## What you have to do
Hunt through the entries for the word "structure" and copy each line in which it appears.

## Records provided
Calculated properties

Cobalt hopping between interstitial positions in monoclinic HfO₂ (path: the lowest for long-range travel along one line, charge +2) was studied in DFT (PBEsol) (remark: a change of spin could lower the barrier; a rival form or path lies close; not checked against measurements), where its pressure derivative of the migration barrier, dE_m/dP equals 5.2 Å^3.
an interstitial O2 molecule in amorphous In-Ga oxide (In:Ga = 1:5) (at a site beside a void where it rests at charge 0 as a triplet O2 molecule, with O bonded to no metal, and O bonded to no metal) was studied in HSE06 hybrid DFT (remark: a learned potential made the glass; not checked against measurements, and a related check on crystals missed; one site in one model), where its transition level ε(0/2-) measured down from the CBM equals 0.73 eV, its transition level ε(0/-) measured down from the CBM equals 0.87 eV and its transition level ε(-/2-) measured down from the CBM equals 0.58 eV.
hexafluorobutadiene adsorbed on amorphous Al2O3 with 7.2 OH per nm² (0.90 intact molecules per nm²) was studied in r²SCAN+rVV10 (remark: one small patch, and a learned potential made the glass; the surface is metastable, as it has a lower form), where its d_min(H···F) for O-H···F hydrogen bonds donated by the surface equals 2.01 angstrom and its largest C-F bond length change upon adsorption equals 0.025 angstrom.
The reaction Hf(NMe2)4 → Hf(NMe2)3* + NMe2* (Hf(NMe2)4 = tetrakis(dimethylamido)hafnium) at a full inhibitor layer of acetic acid (bound by AcOH → C2H3O2* + ½ H2; 7.6 per nm²) on clean (0001) facet of Ru (10 Pa gas pressure, 1.57 nm² cell) was studied in transition-state theory on r²SCAN+rVV10 (remark: not checked against measurements; from a constrained structure, not a true saddle; the final products' energy is unknown; the inhibitors move aside, over an unknown barrier; with estimated vibrations), where its log10 of the net turnover frequency in s⁻¹ at 150 °C, neglecting competing reactions equals -58.2, its log10 of the net turnover frequency in s⁻¹ at 250 °C, neglecting competing reactions equals -48.3 and its log10 of the net turnover frequency in s⁻¹ at 350 °C, neglecting competing reactions equals -41.6.
A P_{Si}-Sn_{Si} pair in alpha-quartz SiO₂ (charge +1, atom: P with 4 O at 1.52 to 1.54 Å, part of the defect) was studied in HSE06 ΔSCF on r²SCAN geometries (remark: such values missed their lab check, which had only other elements), where its P 2p core-level shift with respect to P_Si in the +1 charge state equals -0.35 eV.
Within optB88-vdW//r²SCAN+rVV10, the reaction Hf(MeCp)2Me(OMe) → C14H19HfO* + H* (by C-H scission; Hf(MeCp)2Me(OMe) = methoxo(methyl)bis(methylcyclopentadienyl)hafnium) at a full inhibitor layer of acetic acid (bound by AcOH → C2H3O2* + ½ H2; 7.4 per nm²), less one molecule per cell, on clean (110) facet of W (1.48 nm² surface unit cell) (remark: not checked against measurements; an unconfirmed saddle) is found to have a saddle-point energy relative to the isolated reactants of 1.84 eV, an activation barrier relative to the adsorbed state of 2.57 eV and a TS energy on the inhibited surface relative to that on the uninhibited surface, each at its best site of 4.07 eV.
Ru₂BaP₂ (I4/mmm, no. 139) (relaxed using the r2SCAN functional) was studied in r²SCAN + spin-orbit coupling + Boltzmann transport with a constant mean free path (remark: the same calculation in r2SCAN missed its lab check), where its initial slope dρ_H/dB of the ordinary Hall resistivity for B ∥ a at 295 K (negative if electron-like) equals 4.22 ×10⁻¹⁰ m³/C, its low-field ordinary Hall coefficient R_H at 295 K for B ∥ c equals -1.94 ×10⁻¹⁰ m³/C and its ordinary Hall effect (OHE) coefficient averaged over orientations at 295 K (weak field, negative for electrons) equals 2.17 ×10⁻¹⁰ m³/C.
Within r²SCAN on r²SCAN+rVV10 geometries, a C atom (bonded to 3 H and C; 0.2 Å above the adsorbate-free surface's top heavy atom; one of 2 alike) of intact adsorbed InEt3 on bare, unpassivated amorphous InGaZnO₄ (adsorbate coverage of 0.86 per nm²) (remark: one small patch, and a learned potential made the glass; at best metastable, as a reacted form is lower) is found to have a Q_Bader of C (ground state) of 0.04 e, a final-state partial charge on C from Bader analysis, including the charge of the core hole of -1.12 e and a number of electrons gained by the adsorbate on core-hole formation from Bader analysis, which overestimates the charge transfer of 0.10.
Within r²SCAN-D4/SMD//B3LYP-D4, the aqueous cleavage of the Ge-O bond of Ge(OH)3-OGeH3 (a cluster model of GeO2) by F⁻ (3 further explicit waters, etchant at 1 mol/L, associative path) (remark: this method missed its lab check; the change with temperature is unreliable) is found to have a lg(k/s⁻¹) per bond from Eyring theory at 80 °C and c(etchant) = 1 mol/L of 2.2.
Within r2SCAN meta-GGA, N on O's site in a stack of monoclinic HfO2(010) between TiN(001) electrodes (4.3 Å from the electrode's outer plane at interface 1, in the monoclinic HfO2, at a site bonded to 3 Hf, 9.4×10¹³ per cm²) (remark: one site in one model; includes another atom's leaving its site) is found to have a Bader electron transfer from the defect to the electrode of -0.48, a charge state of the N atom by Bader charge partitioning of -1.78 e and a N–Hf bond length, the shortest bond of the N atom of 2.09 angstrom.
an isolated Al adatom on H-passivated Si(111) with one H per top-layer Si atom was studied in transition-state theory on rev-vdW-DF2 with r²SCAN+rVV10's prefactor (remark: the same calculation in r2SCAN+rVV10 missed its lab check on barriers; the adatom is only metastable, as it can react with the surface; only a scale, as the barrier is under 3 kT), where its hop frequency per pathway in the easiest direction at 25 °C equals 1.1e+11 s⁻¹, its hop frequency per pathway in the easiest direction at 100 °C equals 2e+11 s⁻¹, its hop frequency per pathway in the easiest direction at 250 °C equals 4e+11 s⁻¹ and its hop frequency per pathway in the easiest direction at 400 °C equals 5.9e+11 s⁻¹.
Within HSE06+rVV10 on r²SCAN+rVV10 geometries, single Cs atom on free-standing pristine h-BN monolayer (adsorption site, 72-atom periodic sheet) is found to have an E_HOMO vs. vacuum level on the side with the atom of -2.35 eV and an energy of the lowest unoccupied state referenced to the atom-side vacuum level of -1.77 eV.
N at the Σ11 (113) symmetric tilt boundary about [11̄0] in fcc Cu (interstitial segregant, 4.72 atoms/nm² of boundary) was studied in r²SCAN + Landauer transport (remark: this method missed its lab check on pure metals' clean boundaries; may not be converged), where its ΔRA relative to the clean boundary equals 0.717 fΩ m², its RA equals 0.782 fΩ m², its mean electron reflection probability equals 47.0 % and its area-normalized Landauer conductance equals 0.6013 ×10¹⁵ S/m².
the gas-phase reaction LaMe3 + NH3 → LaMe2(NH2) + CH4 was studied in transition-state theory on r²SCAN-D4//PBE0-D3(BJ) (remark: not checked against measurements; the reactants first form a complex; the barrier from the reactants' complex may be much higher), where its base-10 logarithm of the per-molecule reaction rate in s⁻¹ at 400 °C and p(co-reactant) = 100 Pa equals 6.3.
Within ωB97X-D3(BJ), gaseous SnCl3(NH2) (name: amidotrichlorotin) is found to have a vibrational zero-point energy of 0.795 eV, a lowest vibrational frequency in the harmonic approximation of 64 cm-1 and a largest harmonic wavenumber of 3655 cm-1.
Cu3SbS4 (Pmn21) (r2SCAN structure, axes c < b < a) was studied in PBEsol + Boltzmann transport with a constant relaxation time (remark: the same calculation in r2SCAN missed its lab check on Hall coefficients for a constant mean free path; its Fermi surface is small, so slight doping could change this greatly; it has a gap, or nearly one, in some functional, so may be no metal), where its initial slope dρ_H/dB of the ordinary Hall resistivity for B ∥ a at 295 K (negative if electron-like) equals -6.29 ×10⁻¹⁰ m³/C, its ordinary R_H at 295 K (H ∥ b, low-field limit, negative if electron-like) equals -99.9 ×10⁻¹⁰ m³/C, its low-field ordinary Hall coefficient R_H at 295 K for B ∥ c equals -200 ×10⁻¹⁰ m³/C and its ordinary Hall effect (OHE) coefficient averaged over orientations at 295 K (weak field, negative for electrons) equals -102 ×10⁻¹⁰ m³/C.
Within rev-vdW-DF2, the reaction SiCl3OC(CH3)(CHC(CH3)(O))* → SiCl2OC(CH3)(CHC(CH3)(O))* + Cl* on Si-terminated PtSi(011) (axes b < a < c) (remark: not checked against measurements; a lower, chelated state may have been missed) is found to have a Δ_rE for separately adsorbed species of -1.25 eV.
Within HSE06 on r²SCAN+rVV10 geometries, a free-standing (100) slab of tetragonal (P42/nmc) Hf₀.₅Zr₀.₅O₂ with 7 cation layers (indexing cell: 3.6 × 3.6 × 5.2 Å, cation order: alternating Hf/Zr planes, adsorbates: none) (remark: not checked against measurements; the film left that phase as it relaxed, and what it became depends on the search; the k-mesh can miss a band edge) is found to have a VBM depth below the mean vacuum level of the two faces of 6.35 eV, an EA (average of both surfaces) of 1.45 eV and a computed bandgap (counting any surface states) of 4.90 eV.
Within r²SCAN+rVV10//rev-vdW-DF2, the conversion of adsorbed CHCHCHCCHCO and adsorbed oxygen into adsorbed CCHCHCCHCO and adsorbed OH on Ir(111) (remark: the same calculation in rev-vdW-DF2 missed its lab check) is found to have a ΔE‡ from the separately adsorbed reactants of 1.93 eV.
Mo₅Ge₃C (P6₃/mcm, no. 193) (relaxed using the r2SCAN functional) was studied in LAK, where its ρ₀λ product along a (constant mean free path approximation) equals 26.2 ×10⁻¹⁶ Ω m², its product of bulk resistivity and electron mean free path for current along c, with constant mean free path equals 8.89 ×10⁻¹⁶ Ω m² and its ρλ product (constant mean free path, from the direction-averaged conductivity) equals 15.9 ×10⁻¹⁶ Ω m².
Within rev-vdW-DF2, incoming F atom adsorbed on Mo(321) with 7.2 F per nm² already on the surface (1.11 nm² surface supercell) is found to have a closest F(ads)–Mo(surf) contact of 2.12 angstrom.
Within B3LYP-D4/C-PCM with no outer waters, aqueous [Rh(OH)2(H2O)4]⁺ (octahedral, singlet) is found to have a d(O–H) of the most positively charged hydrogen of 0.975 angstrom, a zero-point energy (ZPE) of 337.0 kJ/mol and a coordination number of Rh of 6.
The reaction CH3* + H* → CH4(g) (recombinative desorption) at an atom of a step's edge and a top atom bonded to it (Si-CH3 and C-H) on H-precovered 4H-SiC(0001̄) surface with bilayer steps, bare only where the reaction needs open sites (surface cell area 2.62 nm²) was studied in r²SCAN+rVV10, where its TS distance between the C and H atoms that become bonded equals 1.33 angstrom, its TS bond length of the Si–C bond that is cleaved equals 2.15 angstrom, its TS bond length of the C–H bond that is cleaved equals 1.63 angstrom and its lower bound on the imaginary mode frequency at the first-order saddle point equals 1284 cm-1.
Within DD-PBE0 on HSE06 geometries, the point defect Fe_{Ti} in rutile TiO₂ (P4₂/mnm, no. 136) (charge 0, spin 2, about D2h symmetry, nucleus: Fe with 6 O at 1.87 to 2.06 Å, part of the defect and with the most spin) (remark: transition-metal guests' couplings missed their lab check; the orbital term is left out, and may be large) is found to have an isotropic component of the ⁵⁷Fe A tensor of -13.8 MHz and a ⁵⁷Fe dipolar hyperfine parameter A_dip (A∥ = A_iso + 2A_dip) of 3.53 MHz.
an O vacancy near the monoclinic-HfO₂(001)/amorphous-SiO₂ interface (at a depth of 0.6 Å in amorphous SiO₂ from interface 1, with 1 Hf and 1 Si nearest neighbors) was studied in HISS (remark: one site in one model; one charge is only metastable; the same calculation in HSE06 missed its lab check), where its -1/-2 transition energy with respect to the valence-band top of monoclinic HfO₂ equals 6.90 eV.
PF₃ on P-precovered Rh(111) (5.1 P/nm²) (1.57 nm² surface supercell) was studied in r²SCAN+rVV10//rev-vdW-DF2 (remark: the same calculation in rev-vdW-DF2 missed its lab check on clean surfaces; the surface itself rearranges; the slab's lower magnetic state isn't used), where its E_ads (negative if bound) equals -1.86 eV.
Within B2GP-PLYP-D3(BJ)//ωB97X-D3(BJ), gaseous InMe2(Me-amd) (name: (N,N'-dimethylacetamidinato)dimethylindium) (remark: not checked against measurements) is found to have a vertical ionization energy of 7.59 eV and an adiabatic ionization energy of 7.23 eV.
Within ωB97M-V//ωB97X-D3(BJ), the gas-phase dissociation WCl5(OEt)⁻ → WCl4(OEt)⁻ + Cl (remark: not checked against measurements; far from the other functionals) is found to have a dissociation energy D_0 of 3.10 eV.
An In atom (bonded to 6 O; 3.97 Å from the defect) at interstitial H (charge +1; as a hydroxyl; nearest metals Zn at 2.4 Å, Zn at 2.5 Å, Ga at 2.6 Å, In at 2.7 Å and In at 2.8 Å) in amorphous multicomponent oxide with In, Ga and Zn cations in a mole ratio of 4:2:3 was studied in r2SCAN meta-GGA (remark: such values missed their lab check, which had only other elements; a learned potential made the glass; the sign means little, as η is near 1), where its ¹¹⁵In quadrupolar coupling constant C_Q equals -150 MHz and its asymmetry parameter of the nuclear quadrupole interaction equals 0.92.
Within rev-vdW-DF2, Hf₅Si₄ (P4₁2₁2, no. 92) is found to have a minimum Hf-Hf distance of 3.020 angstrom, a shortest hafnium-silicon distance of 2.599 angstrom and a minimum Si-Si distance of 2.519 angstrom.
an isolated He⁰–Ca⁰ atom pair (lowest electronic state found, relative to the separated-atom limit) was studied in scalar-relativistic MP2 (remark: not checked against measurements), where its E_int at R = 2 Å equals 0.843 eV, its E_int at R = 2.2 Å equals 0.598 eV, its E_int at R = 2.4 Å equals 0.440 eV, its E_int at R = 2.6 Å equals 0.322 eV, its E_int at R = 2.8 Å equals 0.231 eV and its E_int at R = 3 Å equals 0.162 eV.
Within PBEsol on rescaled r²SCAN geometries (VASP), Cd on In's site at the intrinsic stacking fault on (111) in InSb (F-43m) (charge -1, relative to its site in the bulk on the polar fault's lower-energy side) (remark: not checked against measurements; uncertain by about 0.005 eV from the potential step across the fault) is found to have a site energy ΔE in a hexagonal (h) stacking environment, 0.5 Å from the centre of the planar defect towards the cation-terminated face of 0.016 eV and a segregation energy E_seg (negative if favourable) in locally hexagonal stacking, 3.3 Å from the fault centre on the anion-face side of 0.001 eV.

## Solved exercise
The reaction Hf(NMe2)4 → Hf(NMe2)3* + NMe2* (Hf(NMe2)4 = tetrakis(dimethylamido)hafnium) at a full inhibitor layer of acetic acid (bound by AcOH → C2H3O2* + ½ H2; 7.6 per nm²) on clean (0001) facet of Ru (10 Pa gas pressure, 1.57 nm² cell) was studied in transition-state theory on r²SCAN+rVV10 (remark: not checked against measurements; from a constrained structure, not a true saddle; the final products' energy is unknown; the inhibitors move aside, over an unknown barrier; with estimated vibrations), where its log10 of the net turnover frequency in s⁻¹ at 150 °C, neglecting competing reactions equals -58.2, its log10 of the net turnover frequency in s⁻¹ at 250 °C, neglecting competing reactions equals -48.3 and its log10 of the net turnover frequency in s⁻¹ at 350 °C, neglecting competing reactions equals -41.6.
Cu3SbS4 (Pmn21) (r2SCAN structure, axes c < b < a) was studied in PBEsol + Boltzmann transport with a constant relaxation time (remark: the same calculation in r2SCAN missed its lab check on Hall coefficients for a constant mean free path; its Fermi surface is small, so slight doping could change this greatly; it has a gap, or nearly one, in some functional, so may be no metal), where its initial slope dρ_H/dB of the ordinary Hall resistivity for B ∥ a at 295 K (negative if electron-like) equals -6.29 ×10⁻¹⁰ m³/C, its ordinary R_H at 295 K (H ∥ b, low-field limit, negative if electron-like) equals -99.9 ×10⁻¹⁰ m³/C, its low-field ordinary Hall coefficient R_H at 295 K for B ∥ c equals -200 ×10⁻¹⁰ m³/C and its ordinary Hall effect (OHE) coefficient averaged over orientations at 295 K (weak field, negative for electrons) equals -102 ×10⁻¹⁰ m³/C.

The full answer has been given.